## Required action
In the entries below, how many lines contain the string "mean"? State the number and nothing else.

## Information provided
First-principles data

| crystal | space group | system | theory | remark | result | expt. |
|---|---|---|---|---|---|---|
| CoNi3Si8 | Cmmm | Au substituting for Ni (site 1 of 2), 1 in 6 | DFT (PBE) | - | density of states N(E) averaged over approximately E_F ± 0.4 eV 0.270 states/eV per atom | - |
| body-centered cubic tantalum | - | (001) surface, t_film = 11.5 Å | EAM (force field) | - | surface energy σ 2.3 J m⁻² | Ta (Im-3m): mean surface energy 2.5 J/m² (at the melting point) |
| La2YS3 | No. 71 | - | PET-OMAD-S (machine-learned potential) | - | bulk elastic modulus 93 GPa | - |
| Mn3Sn | No. 194 | (0001) surface, t_film = 6.4 Å | DFT (PBEsol) | - | mean nearest-neighbor separation 2.530 Å; slab thickness d between the centres of the outermost atoms 4.739 Å; minimum interatomic distance 2.481 Å | - |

## Answer space
2